-- Activity --
Repeat the whole listing, keeping every word and every line intact.

-- Given information --
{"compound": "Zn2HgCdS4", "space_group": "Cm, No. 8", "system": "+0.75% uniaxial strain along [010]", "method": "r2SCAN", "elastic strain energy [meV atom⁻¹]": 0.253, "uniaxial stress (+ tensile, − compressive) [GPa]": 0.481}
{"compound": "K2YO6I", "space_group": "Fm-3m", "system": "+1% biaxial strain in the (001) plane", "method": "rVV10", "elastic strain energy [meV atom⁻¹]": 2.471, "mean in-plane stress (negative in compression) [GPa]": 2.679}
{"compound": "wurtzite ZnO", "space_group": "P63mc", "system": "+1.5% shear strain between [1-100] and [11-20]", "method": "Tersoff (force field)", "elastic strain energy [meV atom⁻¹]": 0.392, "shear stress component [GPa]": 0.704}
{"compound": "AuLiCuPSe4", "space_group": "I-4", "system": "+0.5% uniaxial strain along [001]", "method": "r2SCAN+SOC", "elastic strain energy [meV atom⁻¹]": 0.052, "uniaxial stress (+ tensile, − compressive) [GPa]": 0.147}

-- Answer section --
{"compound": "Zn2HgCdS4", "space_group": "Cm, No. 8", "system": "+0.75% uniaxial strain along [010]", "method": "r2SCAN", "elastic strain energy [meV atom⁻¹]": 0.253, "uniaxial stress (+ tensile, − compressive) [GPa]": 0.481}
{"compound": "K2YO6I", "space_group": "Fm-3m", "system": "+1% biaxial strain in the (001) plane", "method": "rVV10", "elastic strain energy [meV atom⁻¹]": 2.471, "mean in-plane stress (negative in compression) [GPa]": 2.679}
{"compound": "wurtzite ZnO", "space_group": "P63mc", "system": "+1.5% shear strain between [1-100] and [11-20]", "method": "Tersoff (force field)", "elastic strain energy [meV atom⁻¹]": 0.392, "shear stress component [GPa]": 0.704}
{"compound": "AuLiCuPSe4", "space_group": "I-4", "system": "+0.5% uniaxial strain along [001]", "method": "r2SCAN+SOC", "elastic strain energy [meV atom⁻¹]": 0.052, "uniaxial stress (+ tensile, − compressive) [GPa]": 0.147}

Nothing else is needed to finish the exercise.